*Task instructions:*
Repeat the data that follows, keeping every character intact.
====== Recorded data ======
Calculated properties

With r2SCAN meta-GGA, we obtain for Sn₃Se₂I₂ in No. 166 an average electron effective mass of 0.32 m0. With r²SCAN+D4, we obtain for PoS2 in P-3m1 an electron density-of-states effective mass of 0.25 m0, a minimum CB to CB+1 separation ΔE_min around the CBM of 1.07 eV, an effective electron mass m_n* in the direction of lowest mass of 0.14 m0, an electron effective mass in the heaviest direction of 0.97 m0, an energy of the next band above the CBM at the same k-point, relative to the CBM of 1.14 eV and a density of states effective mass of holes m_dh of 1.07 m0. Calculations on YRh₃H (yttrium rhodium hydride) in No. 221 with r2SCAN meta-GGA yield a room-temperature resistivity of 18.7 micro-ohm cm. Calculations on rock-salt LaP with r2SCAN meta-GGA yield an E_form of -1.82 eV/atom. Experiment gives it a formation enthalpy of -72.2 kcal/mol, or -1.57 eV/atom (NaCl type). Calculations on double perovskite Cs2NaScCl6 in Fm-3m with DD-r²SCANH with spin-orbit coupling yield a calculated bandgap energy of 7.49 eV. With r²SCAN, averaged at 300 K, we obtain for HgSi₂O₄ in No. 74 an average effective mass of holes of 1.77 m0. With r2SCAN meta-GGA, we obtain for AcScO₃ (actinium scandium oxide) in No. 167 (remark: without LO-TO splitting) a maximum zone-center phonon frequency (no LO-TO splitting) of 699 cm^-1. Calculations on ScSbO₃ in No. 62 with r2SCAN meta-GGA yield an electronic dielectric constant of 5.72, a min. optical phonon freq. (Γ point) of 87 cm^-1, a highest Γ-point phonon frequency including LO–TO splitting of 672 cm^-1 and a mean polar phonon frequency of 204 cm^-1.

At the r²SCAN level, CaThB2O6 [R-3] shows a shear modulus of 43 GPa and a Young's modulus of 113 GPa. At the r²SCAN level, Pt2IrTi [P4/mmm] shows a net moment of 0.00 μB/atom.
======
*Response below:*
Calculated properties

With r2SCAN meta-GGA, we obtain for Sn₃Se₂I₂ in No. 166 an average electron effective mass of 0.32 m0. With r²SCAN+D4, we obtain for PoS2 in P-3m1 an electron density-of-states effective mass of 0.25 m0, a minimum CB to CB+1 separation ΔE_min around the CBM of 1.07 eV, an effective electron mass m_n* in the direction of lowest mass of 0.14 m0, an electron effective mass in the heaviest direction of 0.97 m0, an energy of the next band above the CBM at the same k-point, relative to the CBM of 1.14 eV and a density of states effective mass of holes m_dh of 1.07 m0. Calculations on YRh₃H (yttrium rhodium hydride) in No. 221 with r2SCAN meta-GGA yield a room-temperature resistivity of 18.7 micro-ohm cm. Calculations on rock-salt LaP with r2SCAN meta-GGA yield an E_form of -1.82 eV/atom. Experiment gives it a formation enthalpy of -72.2 kcal/mol, or -1.57 eV/atom (NaCl type). Calculations on double perovskite Cs2NaScCl6 in Fm-3m with DD-r²SCANH with spin-orbit coupling yield a calculated bandgap energy of 7.49 eV. With r²SCAN, averaged at 300 K, we obtain for HgSi₂O₄ in No. 74 an average effective mass of holes of 1.77 m0. With r2SCAN meta-GGA, we obtain for AcScO₃ (actinium scandium oxide) in No. 167 (remark: without LO-TO splitting) a maximum zone-center phonon frequency (no LO-TO splitting) of 699 cm^-1. Calculations on ScSbO₃ in No. 62 with r2SCAN meta-GGA yield an electronic dielectric constant of 5.72, a min. optical phonon freq. (Γ point) of 87 cm^-1, a highest Γ-point phonon frequency including LO–TO splitting of 672 cm^-1 and a mean polar phonon frequency of 204 cm^-1.

At the r²SCAN level, CaThB2O6 [R-3] shows a shear modulus of 43 GPa and a Young's modulus of 113 GPa. At the r²SCAN level, Pt2IrTi [P4/mmm] shows a net moment of 0.00 μB/atom.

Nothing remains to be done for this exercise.